## REQUIREMENT:
A single number is the answer: how many lines of the data hold "atoms"?

## INFORMATION PROVIDED:
Relaxed structures from a DFT study of interstitial F in amorphous In-Zn oxide (In:Zn = 1:2)

They can include metastable forms and reference structures, such as a clean host or a free molecule. Learned potentials proposed many of the starting structures, and made any amorphous part.

A periodic cell (FIn24O84Zn48, charge -1), relaxed in r2SCAN:
157
Lattice="12.443 0 0 0 12.443 0 0 0 12.443" pbc="T T T"
O 11.572 11.458 0.016
O 8.813 6.004 0.097
O 1.53 6.519 0.122
O 8.972 9.549 0.23
O 3.694 10.766 0.32
In 3.775 6.158 0.534
Zn 7.725 1.806 0.554
In 11.072 9.468 0.6
In 4.365 0.348 0.659
O 4.088 8.224 1.044
O 2.117 0.293 1.066
Zn 0.722 1.658 1.147
O 4.793 2.36 1.178
O 11.146 1.958 1.269
O 8.516 0.049 1.356
O 0.742 9.602 1.401
O 11.27 7.516 1.478
Zn 6.06 7.922 1.469
O 6.549 10.314 1.452
O 5.789 5.844 1.557
O 0.77 3.756 1.694
Zn 3.195 3.262 1.774
In 7.858 5.18 1.894
In 1.019 7.555 1.855
In 10.531 12.43 1.889
O 7.598 3.023 2.123
Zn 11.334 3.59 2.344
In 8.374 9.631 2.314
O 7.819 7.631 2.402
In 3.937 9.989 2.357
O 3.275 5.181 2.45
O 10.398 10.271 2.575
Zn 6.704 11.886 2.634
O 9.833 4.848 2.736
O 4.532 12.051 2.744
Zn 5.774 2.533 2.845
O 0.035 0.045 2.867
Zn 10.655 6.58 3.033
Zn 2.485 0.182 3.061
Zn 0.515 10.595 3.093
O 2.516 2.098 3.241
Zn 1.502 4.776 3.19
O 0.132 6.168 3.311
O 2.38 7.779 3.488
Zn 8.329 1.824 3.638
In 5.052 5.482 3.554
O 5.12 8.923 3.7
O 6.55 0.981 3.792
O 2.392 10.795 3.822
O 9.893 0.648 3.988
O 7.17 5.379 4.041
O 7.773 10.727 4.023
O 11.454 3.174 4.282
Zn 7.984 7.124 4.319
O 4.992 3.531 4.405
Zn 10.567 9.431 4.411
O 0.017 9.277 4.451
In 11.947 1.112 4.585
Zn 9.601 4.081 4.554
O 9.956 7.532 4.559
Zn 4.945 0.293 4.728
In 0.791 7.384 4.863
Zn 6.337 9.759 4.999
O 1.868 4.721 5.109
In 3.725 8.227 5.074
In 2.933 2.771 5.157
Zn 8.934 11.819 5.156
O 8.257 2.92 5.256
O 4.675 6.343 5.482
Zn 6.641 4.021 5.634
Zn 1.397 10.305 5.644
O 7.309 8.216 5.734
O 0.15 11.844 5.783
O 0.878 2.116 5.908
O 5.559 11.307 5.898
O 3.653 0.985 6.04
In 12.377 4.172 5.972
O 9.971 10.34 6.007
O 10.282 4.846 6.186
Zn 10.523 6.764 6.31
O 1.94 8.461 6.298
Zn 3.321 5.377 6.483
O 0.031 6.348 6.505
Zn 6.233 7.002 6.809
O 4.707 8.867 6.779
Zn 8.634 9.137 6.822
O 8.537 0.113 6.978
Zn 8.041 1.971 6.968
Zn 11.203 11.306 7.142
In 1.336 0.517 7.242
O 6.221 2.768 7.245
O 3.194 3.6 7.153
O 7.31 5.322 7.24
Zn 6.761 11.924 7.31
In 4.244 10.778 7.519
O 2.157 11.016 7.581
Zn 9.128 4.488 7.702
O 9.644 7.712 7.692
Zn 1.312 7.26 7.778
In 4.389 1.966 7.956
O 7.571 10.239 8.05
O 12.258 3.689 8.066
O 3.054 6.435 8.113
O 11.835 0.398 8.187
O 5.212 0.013 8.442
O 9.193 2.665 8.367
Zn 11.082 2.155 8.483
Zn 1.744 3.408 8.523
Zn 4.216 7.934 8.486
O 2.363 1.577 8.734
Zn 6.379 4.007 8.775
O 6.15 7.523 8.794
Zn 8.934 11.341 8.81
Zn 8.149 6.632 8.869
O 10.798 10.471 9.002
O 0.073 7.274 9.251
O 9.798 5.388 9.398
O 3.936 9.647 9.388
In 11.87 5.221 9.507
In 10.584 8.413 9.458
Zn 2.057 10.385 9.497
O 4.566 3.665 9.606
Zn 6.914 9.224 9.581
Zn 3.399 5.289 9.746
F 6.821 1.799 9.816
O 1.498 4.74 9.953
O 7.141 5.182 10.087
O 8.575 8.177 10.091
Zn 8.802 1.689 10.176
Zn 5.639 0.117 10.381
O 10.88 1.666 10.369
In 11.406 12.102 10.384
O 1.133 11.857 10.479
O 8.957 12.128 10.535
Zn 5.953 6.538 10.637
Zn 2.03 1.185 10.651
O 6.16 10.584 10.768
O 4.051 6.723 10.916
Zn 8.742 4.669 11.032
O 3.948 1.034 11.103
Zn 0.873 7.717 11.081
O 1.917 9.295 11.116
Zn 4.408 2.909 11.418
O 11.335 8.102 11.405
In 4.446 9.218 11.496
O 11.518 4.748 11.625
O 0.891 2.291 11.717
O 8.832 2.893 11.775
Zn 10.891 2.743 11.939
O 6.304 7.998 11.889
Zn 8.261 7.837 11.981
In 1.166 4.343 12.073
In 7.677 11.233 12.143
O 6.387 0.505 12.265
O 3.264 4.184 12.337
Zn 10.767 6.376 12.425
In 1.507 10.997 12.415

A periodic cell (FIn24O84Zn48, charge -1), relaxed in HSE06:
157
Lattice="12.443 0 0 0 12.443 0 0 0 12.443" pbc="T T T"
O 11.569 11.443 0.012
O 8.808 5.999 0.116
O 1.531 6.529 0.13
O 8.979 9.558 0.224
O 3.685 10.763 0.323
In 3.775 6.173 0.537
Zn 7.739 1.806 0.555
In 11.069 9.465 0.596
In 4.358 0.344 0.658
O 4.102 8.236 1.036
O 2.104 0.278 1.056
Zn 0.724 1.663 1.13
O 4.771 2.349 1.179
O 8.544 0.054 1.343
O 11.155 1.956 1.269
O 0.735 9.6 1.395
O 6.571 10.323 1.43
O 11.275 7.521 1.472
Zn 6.066 7.923 1.468
O 5.796 5.852 1.569
O 0.783 3.769 1.696
Zn 3.192 3.278 1.777
In 1.012 7.563 1.849
In 7.859 5.176 1.909
In 10.54 12.432 1.893
O 7.595 3.031 2.119
In 8.376 9.652 2.298
Zn 11.35 3.58 2.359
O 7.822 7.664 2.403
In 3.904 9.986 2.36
O 3.288 5.199 2.45
O 10.392 10.272 2.566
Zn 6.689 11.881 2.62
O 9.836 4.846 2.744
O 4.525 12.037 2.731
Zn 5.77 2.529 2.834
O 0.021 0.048 2.879
Zn 2.483 0.189 3.042
Zn 10.661 6.579 3.027
Zn 0.508 10.596 3.082
O 2.521 2.102 3.247
Zn 1.514 4.802 3.192
O 0.143 6.191 3.307
O 2.369 7.803 3.482
Zn 8.319 1.819 3.64
In 5.059 5.479 3.553
O 5.085 8.944 3.708
O 6.543 0.976 3.777
O 2.382 10.803 3.806
O 9.897 0.65 3.993
O 7.17 5.394 4.033
O 7.769 10.727 4.01
O 11.462 3.165 4.295
Zn 7.985 7.143 4.311
O 4.995 3.541 4.394
Zn 10.559 9.432 4.407
O 0.007 9.294 4.455
In 11.945 1.106 4.592
Zn 9.614 4.079 4.566
O 9.96 7.529 4.557
Zn 4.957 0.281 4.734
In 0.782 7.417 4.848
Zn 6.332 9.762 4.982
O 1.863 4.694 5.111
In 3.72 8.22 5.08
In 2.922 2.763 5.157
Zn 8.928 11.817 5.155
O 8.259 2.921 5.253
O 4.664 6.344 5.468
Zn 6.639 4.009 5.629
Zn 1.405 10.317 5.63
O 7.302 8.223 5.734
O 0.154 11.848 5.793
O 0.871 2.1 5.915
O 5.543 11.29 5.91
O 3.671 1.005 6.026
In 12.383 4.168 5.973
O 9.964 10.342 6.005
O 10.3 4.841 6.194
Zn 10.53 6.761 6.308
O 1.934 8.468 6.284
Zn 3.317 5.372 6.482
O 0.042 6.352 6.468
Zn 6.235 7.007 6.81
O 4.676 8.86 6.795
Zn 8.637 9.128 6.826
O 8.509 0.108 6.977
Zn 8.041 1.972 6.972
O 3.197 3.593 7.145
Zn 11.216 11.285 7.142
In 1.319 0.514 7.258
O 6.216 2.765 7.25
O 7.315 5.322 7.251
Zn 6.746 11.899 7.321
In 4.239 10.763 7.535
O 2.167 11.029 7.585
Zn 9.145 4.478 7.708
O 9.657 7.709 7.695
Zn 1.299 7.246 7.764
In 4.385 1.957 7.934
O 12.262 3.699 8.064
O 3.044 6.434 8.112
O 7.583 10.233 8.061
O 11.831 0.386 8.191
O 5.19 0.003 8.439
O 9.208 2.652 8.362
Zn 11.098 2.151 8.493
Zn 1.75 3.407 8.518
Zn 4.209 7.933 8.51
O 2.364 1.573 8.723
Zn 6.357 4.024 8.766
O 6.145 7.52 8.794
Zn 8.945 11.346 8.803
Zn 8.152 6.615 8.877
O 10.804 10.459 9.006
O 0.056 7.256 9.245
O 9.808 5.375 9.403
O 3.937 9.646 9.422
In 11.873 5.212 9.516
In 10.58 8.406 9.457
Zn 2.056 10.4 9.506
O 4.557 3.657 9.601
Zn 6.929 9.213 9.583
F 6.837 1.745 9.812
Zn 3.389 5.289 9.756
O 1.492 4.734 9.958
O 7.137 5.179 10.092
O 8.583 8.158 10.092
Zn 8.821 1.682 10.173
Zn 5.635 0.117 10.386
O 10.9 1.649 10.375
In 11.404 12.089 10.389
O 1.122 11.87 10.489
O 8.972 12.12 10.534
Zn 2.032 1.182 10.647
Zn 5.956 6.545 10.637
O 6.182 10.589 10.772
O 4.058 6.705 10.926
Zn 8.732 4.671 11.042
O 3.95 1.032 11.115
Zn 0.856 7.72 11.08
O 1.859 9.315 11.107
Zn 4.394 2.913 11.421
O 11.316 8.1 11.4
In 4.5 9.255 11.516
O 11.532 4.751 11.626
O 0.915 2.312 11.718
O 8.842 2.887 11.764
Zn 10.899 2.739 11.936
O 6.31 8.008 11.884
Zn 8.268 7.844 11.987
In 1.174 4.352 12.079
In 7.693 11.249 12.142
O 6.385 0.497 12.292
O 3.266 4.204 12.341
Zn 10.763 6.376 12.422
In 1.496 10.99 12.409
Relaxed point defects in RbCa2As5 (Cmc21)

Each is one defect in a periodic cell, named by the atoms that it adds and removes. Nearby atoms may have rearranged, and its site needn't be the most stable one. Unless it was free, the lattice is the bulk crystal's, which may come from another functional.

One interstitial H atom (As30Ca12HRb6, charge +1), relaxed in r2SCAN+rVV10:
49
Lattice="0 -9.7353 0 0 0 -10.9565 11.55 -4.8677 0" pbc="T T T"
As 0.073 -0.601 -9.175
As 7.763 -10.234 -9.109
As 3.889 -5.38 -9.087
Ca 11.367 -8.775 -8.974
Ca 3.794 -8.857 -8.816
Ca 7.645 -3.954 -8.841
As 9.76 -11.405 -8.394
As 5.686 -11.271 -8.425
As 5.885 -6.535 -8.384
As 1.791 -6.406 -8.401
As 9.501 -6.391 -8.418
As 2.018 -1.776 -8.315
Ca 11.5 -13.242 -6.777
Ca 7.738 -8.219 -6.681
Ca 4.039 -3.352 -6.644
As 2.619 -10.181 -6.276
As 10.385 -10.202 -6.277
As 1.321 -5.296 -6.269
As 6.493 -5.308 -6.274
As 5.133 -10.259 -6.214
As 8.989 -5.388 -6.198
Rb 7.768 -12.001 -5.499
Rb 3.954 -7.168 -5.5
Rb 0.034 -2.279 -5.467
H 1.385 -6.527 -5.275
As 7.712 -9.155 -3.663
As 0.026 -9.123 -3.689
As 3.879 -4.314 -3.641
Ca 3.816 -10.582 -3.349
Ca 11.447 -10.602 -3.272
Ca 7.665 -5.715 -3.348
As 9.514 -12.968 -2.89
As 5.675 -8.098 -2.877
As 2.04 -8.027 -2.899
As 9.723 -8.03 -2.907
As 1.813 -3.272 -2.902
As 5.886 -3.164 -2.91
Ca 0.041 -1.439 -1.252
Ca 7.725 -11.173 -1.197
Ca 3.893 -6.312 -1.174
As 2.6 -9.227 -0.789
As 10.274 -9.226 -0.81
As 1.242 -4.366 -0.751
As 8.964 -4.354 -0.75
As 6.453 -4.33 -0.791
As 5.107 -9.219 -0.736
Rb 0.011 -7.44 -0.018
Rb 7.698 -7.405 -0.025
Rb 3.842 -2.558 -0.012

One interstitial H atom (As30Ca12HRb6, charge -1), loosely relaxed in r2SCAN+rVV10:
49
Lattice="0 -9.7353 0 0 0 -10.9565 11.55 -4.8677 0" pbc="T T T"
Rb 3.87 -2.599 -10.923
As 7.765 -10.273 -9.126
As 3.879 -5.438 -9.15
As 0.063 -0.492 -9.055
Ca 3.824 -8.928 -8.78
Ca 11.544 -8.863 -8.828
Ca 7.687 -3.978 -8.812
As 9.776 -11.433 -8.403
As 5.712 -11.33 -8.384
As 1.835 -6.509 -8.405
As 5.899 -6.539 -8.397
As 9.545 -6.441 -8.39
As 2.025 -1.698 -8.323
Ca 7.742 -8.243 -6.694
Ca 3.909 -3.376 -6.672
Ca 0.157 -8.231 -6.484
As 1.319 -5.212 -6.352
As 10.365 -10.267 -6.271
As 6.493 -5.32 -6.28
As 2.641 -10.27 -6.197
As 5.156 -10.276 -6.173
As 8.996 -5.361 -6.202
Rb 3.949 -7.153 -5.585
Rb 7.751 -12.019 -5.488
Rb -0.001 -2.301 -5.489
H 1.467 -7.164 -4.553
As 7.757 -9.138 -3.667
As 3.867 -4.33 -3.645
As 11.523 -14.207 -3.504
Ca 11.473 -10.505 -3.397
Ca 7.625 -5.72 -3.347
Ca 3.739 -10.481 -3.234
As 1.885 -7.889 -3.217
As 9.5 -13.017 -2.915
As 5.699 -8.099 -2.905
As 9.742 -7.993 -2.851
As 1.841 -3.225 -2.889
As 5.847 -3.164 -2.89
Ca 7.714 -11.188 -1.198
Ca 3.803 -6.475 -1.218
Ca 0.147 -1.47 -1.073
As 10.305 -9.233 -0.766
As 6.427 -4.368 -0.781
As 5.182 -9.272 -0.716
As 1.268 -4.369 -0.75
As 8.935 -4.331 -0.74
As 2.749 -9.27 -0.57
Rb 0.071 -7.472 -0.105
Rb 7.726 -7.41 -0.015

One interstitial H atom (As30Ca12HRb6, atomic moments summing to 0.5 μB), loosely relaxed in r2SCAN+rVV10:
49
Lattice="0 -9.7353 0 0 0 -10.9565 11.55 -4.8677 0" pbc="T T T"
Rb 3.862 -2.602 -10.934
As 7.777 -10.275 -9.086
As 3.886 -5.439 -9.121
As 0.066 -0.525 -9.044
Ca 11.489 -8.839 -8.888
Ca 3.849 -8.918 -8.812
Ca 7.681 -3.981 -8.824
As 9.794 -11.448 -8.384
As 5.705 -11.327 -8.385
As 1.815 -6.513 -8.404
As 5.912 -6.539 -8.398
As 9.533 -6.446 -8.376
As 2.044 -1.726 -8.322
Ca 7.743 -8.232 -6.673
Ca 3.955 -3.389 -6.655
Ca 0.121 -8.27 -6.468
As 1.321 -5.2 -6.409
As 10.406 -10.256 -6.281
As 6.504 -5.324 -6.274
As 5.142 -10.267 -6.185
As 2.656 -10.225 -6.245
As 8.993 -5.349 -6.199
Rb 3.967 -7.136 -5.566
Rb 7.753 -12.008 -5.477
Rb 0.013 -2.289 -5.477
H 1.446 -7.156 -4.589
As 7.758 -9.143 -3.654
As 3.868 -4.325 -3.64
As 11.51 -14.196 -3.513
Ca 11.453 -10.507 -3.348
Ca 7.622 -5.718 -3.326
Ca 3.755 -10.484 -3.232
As 1.884 -7.891 -3.244
As 9.488 -13.016 -2.907
As 5.703 -8.105 -2.889
As 9.744 -7.988 -2.85
As 1.836 -3.233 -2.888
As 5.851 -3.168 -2.888
Ca 7.699 -11.191 -1.189
Ca 3.804 -6.461 -1.224
Ca 0.148 -1.463 -1.084
As 10.303 -9.239 -0.774
As 1.266 -4.381 -0.751
As 6.424 -4.363 -0.774
As 5.182 -9.289 -0.715
As 8.93 -4.343 -0.739
As 2.748 -9.248 -0.603
Rb 0.056 -7.49 -0.093
Rb 7.726 -7.42 -0.009
Relaxed structures: F-43m ZnTe(110) on Pn-3m Cu2O(110)

3 cells of ZnTe(110) on 3 of Cu2O(110), with [1-1-2] along [1-11]; the film is strained by −1.5% and −1.5% in the plane and +1.2% along its normal. The learned potential PET-MAD placed the film on the substrate, for up to three pairs of terminations. DFT then relaxed up to 6 Å on each side of the interface, with the rest of the substrate held and the rest of the film rigid, and the same atoms of each slab alone.

The interface (96 Cu, 48 O, 27 Te and 27 Zn atoms), relaxed in r2SCAN+rVV10:
198
Lattice="4.2398 5.996 0 -8.4796 5.996 0 0 0 56" pbc="T T F"
Cu -2.422 3.002 7.109
Cu 1.818 3.002 7.109
Cu -2.422 8.998 7.109
O -4.191 3.002 7.762
O 0.049 3.002 7.762
O -6.235 6.001 7.791
O -1.995 6.001 7.791
O 2.245 6.001 7.791
O -4.191 8.998 7.762
Cu -0.877 1.411 7.92
Cu -5.115 4.595 7.924
Cu -0.875 4.595 7.924
Cu -5.117 7.407 7.92
Cu -0.877 7.407 7.92
Cu -5.115 10.591 7.924
Cu -7.337 6.001 9.238
Cu -3.097 6.001 9.238
Cu 1.143 6.001 9.238
Cu -3.316 2.997 9.425
Cu 0.923 2.997 9.425
Cu -3.316 8.993 9.425
O -8.429 6.001 10.738
O -4.189 6.001 10.738
O 0.05 6.001 10.738
Cu -1 1.518 10.781
O -2.087 3.004 10.805
Cu -5.236 4.486 10.776
Cu -0.996 4.486 10.776
Cu -5.24 7.514 10.781
Cu -1 7.514 10.781
O -6.327 9 10.805
O -2.087 9 10.805
Cu -5.236 10.482 10.776
Cu -3.18 2.998 12.26
Cu 1.06 2.998 12.26
Cu -7.42 5.996 12.26
Cu -3.18 5.996 12.26
Cu 1.06 5.996 12.26
Cu -3.18 8.994 12.26
Cu -1.06 1.499 13.759
O -4.24 2.998 13.759
O 0 2.998 13.759
Cu -5.3 4.497 13.759
Cu -1.06 4.497 13.759
Cu 3.18 4.497 13.759
O -6.36 5.996 13.759
O -2.12 5.996 13.759
O 2.12 5.996 13.759
Cu -5.3 7.495 13.759
Cu -1.06 7.495 13.759
O -4.24 8.994 13.759
Cu -3.18 2.998 15.258
Cu 1.06 2.998 15.258
Cu -7.42 5.996 15.258
Cu -3.18 5.996 15.258
Cu 1.06 5.996 15.258
Cu -3.18 8.994 15.258
O 0 0 16.757
Cu -1.06 1.499 16.757
O -2.12 2.998 16.757
O 2.12 2.998 16.757
Cu -5.3 4.497 16.757
Cu -1.06 4.497 16.757
Cu 3.18 4.497 16.757
O -4.24 5.996 16.757
O 0 5.996 16.757
Cu -5.3 7.495 16.757
Cu -1.06 7.495 16.757
O -2.12 8.994 16.757
Cu -3.18 2.998 18.256
Cu 1.06 2.998 18.256
Cu -7.42 5.996 18.256
Cu -3.18 5.996 18.256
Cu 1.06 5.996 18.256
Cu -3.18 8.994 18.256
Cu -1.06 1.499 19.755
O -4.24 2.998 19.755
O 0 2.998 19.755
Cu -5.3 4.497 19.755
Cu -1.06 4.497 19.755
Cu 3.18 4.497 19.755
O -6.36 5.996 19.755
O -2.12 5.996 19.755
O 2.12 5.996 19.755
Cu -5.3 7.495 19.755
Cu -1.06 7.495 19.755
O -4.24 8.994 19.755
Cu -3.18 2.998 21.254
Cu 1.06 2.998 21.254
Cu -7.42 5.996 21.254
Cu -3.18 5.996 21.254
Cu 1.06 5.996 21.254
Cu -3.18 8.994 21.254
O 0 0 22.753
Cu -1.06 1.499 22.753
O -2.12 2.998 22.753
O 2.12 2.998 22.753
Cu -5.3 4.497 22.753
Cu -1.06 4.497 22.753
Cu 3.18 4.497 22.753
O -4.24 5.996 22.753
O 0 5.996 22.753
Cu -5.3 7.495 22.753
Cu -1.06 7.495 22.753
O -2.12 8.994 22.753
Cu -3.18 2.998 24.252
Cu 1.06 2.998 24.252
Cu -7.42 5.996 24.252
Cu -3.18 5.996 24.252
Cu 1.06 5.996 24.252
Cu -3.18 8.994 24.252
Cu -1.049 1.564 25.688
Cu -1.09 4.498 25.708
Cu 3.197 4.549 25.693
O -6.331 5.95 25.737
O 2.143 6.064 25.72
Cu -1.05 7.449 25.714
Cu -5.296 7.473 25.709
O -4.272 9.003 25.72
O 0.026 3.039 25.763
Cu -5.269 4.438 25.772
O -2.183 5.974 25.775
O 0.059 8.938 25.781
Cu 1.315 2.975 27.086
Cu 0.933 5.879 27.094
Cu -7.576 6.19 27.08
Cu -3.122 8.898 27.151
Cu -3.312 5.94 27.255
Cu -3.488 2.913 27.514
Cu 3.188 4.728 28.445
Cu -1.085 7.187 28.362
O -0.296 0.412 28.475
Cu -5.42 4.399 28.522
O -0.23 5.516 28.46
O -2.021 8.756 28.562
O -6.118 9.097 28.603
Cu -1.662 4.341 28.691
Cu -1.599 1.678 28.826
O -4.355 5.93 28.809
Cu -5.268 7.505 28.761
O -2.84 3 29.299
Cu 0.784 4.142 29.349
Cu -7.423 5.825 29.659
Cu -2.863 6.257 29.918
Zn -4.043 3.13 30.834
Te 0.496 2.516 31.267
Zn -5.737 7.149 31.335
Te -6.266 4.587 31.399
Te -0.967 6.775 31.423
Zn 0.959 5.065 31.658
Te -2.972 3.716 33.337
Te 2.736 5.724 33.438
Zn -0.834 2.284 33.534
Te -4.352 7.755 33.482
Zn -3.565 10.241 33.501
Zn -2.249 6.221 33.627
Zn -4.284 3.238 35.592
Zn 1.366 5.219 35.639
Zn -5.738 7.234 35.649
Te 0.597 2.721 35.667
Te -6.445 4.723 35.679
Te -0.779 6.719 35.702
Zn -0.787 2.23 37.83
Te -2.933 3.719 37.829
Te 2.72 5.718 37.829
Zn -2.201 6.228 37.83
Te -4.346 7.717 37.829
Zn -3.614 10.225 37.83
Te 0.6 2.72 40.006
Zn -4.321 3.23 40.007
Te -6.466 4.719 40.006
Zn 1.333 5.228 40.007
Te -0.813 6.717 40.006
Zn -5.734 7.227 40.007
Zn -0.787 2.23 42.183
Te -2.933 3.719 42.183
Te 2.72 5.718 42.183
Zn -2.201 6.228 42.183
Te -4.346 7.717 42.183
Zn -3.614 10.225 42.183
Zn -4.331 3.228 44.326
Zn 1.322 5.226 44.326
Zn -5.744 7.225 44.326
Te 0.583 2.716 44.375
Te -6.483 4.715 44.375
Te -0.83 6.713 44.375
Te -2.924 3.729 46.49
Te 2.729 5.727 46.49
Te -4.337 7.726 46.49
Zn -0.762 2.245 46.619
Zn -2.175 6.242 46.619
Zn -3.589 10.24 46.619
Zn 0.891 5.076 48.164
Zn -6.175 7.074 48.164
Zn -0.522 9.073 48.164
Te 0.44 2.668 48.913
Te -0.973 6.665 48.913
Te -2.387 10.662 48.913

The strained slab of F-43m ZnTe(110) alone (27 Te and 27 Zn atoms), relaxed in r2SCAN+rVV10:
54
Lattice="4.2398 5.996 0 -8.4796 5.996 0 0 0 32" pbc="T T F"
Te 0.426 2.647 7.093
Te -0.987 6.644 7.093
Te -2.399 10.642 7.093
Zn 0.875 5.054 7.845
Zn -6.191 7.053 7.844
Zn -0.538 9.051 7.844
Zn -0.775 2.225 9.388
Zn -2.188 6.222 9.388
Zn -3.602 10.219 9.388
Te -2.937 3.708 9.518
Te 2.716 5.707 9.518
Te -4.351 7.705 9.518
Te 0.573 2.697 11.629
Te -6.494 4.696 11.629
Te -0.841 6.694 11.629
Zn -4.343 3.208 11.681
Zn 1.311 5.207 11.681
Zn -5.756 7.205 11.681
Zn -0.794 2.212 13.824
Te -2.939 3.701 13.824
Te 2.714 5.7 13.824
Zn -2.207 6.21 13.824
Te -4.353 7.699 13.824
Zn -3.62 10.207 13.824
Te 0.594 2.702 16.001
Zn -4.327 3.212 16.001
Te -6.473 4.701 16.001
Zn 1.326 5.21 16.001
Te -0.819 6.699 16.001
Zn -5.74 7.209 16.001
Zn -0.794 2.212 18.178
Te -2.939 3.701 18.178
Te 2.714 5.7 18.178
Zn -2.207 6.21 18.178
Te -4.353 7.699 18.178
Zn -3.62 10.207 18.178
Zn -4.337 3.21 20.32
Zn 1.316 5.208 20.32
Zn -5.751 7.207 20.32
Te 0.576 2.698 20.37
Te -6.49 4.697 20.37
Te -0.837 6.695 20.37
Te -2.93 3.711 22.485
Te 2.723 5.709 22.485
Te -4.344 7.708 22.485
Zn -0.769 2.227 22.614
Zn -2.182 6.224 22.614
Zn -3.595 10.222 22.614
Zn 0.885 5.058 24.159
Zn -6.181 7.056 24.159
Zn -0.528 9.055 24.159
Te 0.433 2.65 24.907
Te -0.98 6.647 24.907
Te -2.393 10.644 24.907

## RESPONSE:
4